Activity
Every word of the data below has to be copied faithfully.

Data section
Ga 10.188 6.969 2.649
Ga 12.589 3.128 2.833
O 0.985 11.686 2.824
Zn 5.192 12.018 2.813
O 8.207 2.163 2.88
O 4.972 3.745 2.864
O 9.75 11.709 2.95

Your response
Ga 10.188 6.969 2.649
Ga 12.589 3.128 2.833
O 0.985 11.686 2.824
Zn 5.192 12.018 2.813
O 8.207 2.163 2.88
O 4.972 3.745 2.864
O 9.75 11.709 2.95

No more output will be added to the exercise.